* _Instructions to follow_:
Print the records again, matching each line exactly.

───── Supplied data ─────

formula; space group; method; mean imaginary part of the interband dielectric function from 800 to 2500 nm
ScPdSn; P-62m, #189; r2SCAN; 21
Ru4Zn3; I4/mmm, #139; r2SCAN; 38
Hf3ZrCo; Cmmm, #65; r2SCAN; 41
CaLaMg2Ge2; P-3m1, #164; r2SCAN; 13
Ba4Pt3Ag; Pmm2; r2SCAN; 9.9
Rh2SiAs; Pmc2_1, #26; r2SCAN; 9.1
TaNi2Cu; I4/mmm, #139; r2SCAN; 30
Au6ZnAl; P-6m2, #187; r2SCAN; 33
Hf5Rh3; P4/mmm; r2SCAN; 36
La4RhPt3; Pmm2, #25; r2SCAN; 18
Ru4Rh2Pt3; C2/m; r2SCAN; 119
CaZr4Zn5; P4/mmm, #123; r2SCAN; 33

─────

* _Result of this exercise_:
formula; space group; method; mean imaginary part of the interband dielectric function from 800 to 2500 nm
ScPdSn; P-62m, #189; r2SCAN; 21
Ru4Zn3; I4/mmm, #139; r2SCAN; 38
Hf3ZrCo; Cmmm, #65; r2SCAN; 41
CaLaMg2Ge2; P-3m1, #164; r2SCAN; 13
Ba4Pt3Ag; Pmm2; r2SCAN; 9.9
Rh2SiAs; Pmc2_1, #26; r2SCAN; 9.1
TaNi2Cu; I4/mmm, #139; r2SCAN; 30
Au6ZnAl; P-6m2, #187; r2SCAN; 33
Hf5Rh3; P4/mmm; r2SCAN; 36
La4RhPt3; Pmm2, #25; r2SCAN; 18
Ru4Rh2Pt3; C2/m; r2SCAN; 119
CaZr4Zn5; P4/mmm, #123; r2SCAN; 33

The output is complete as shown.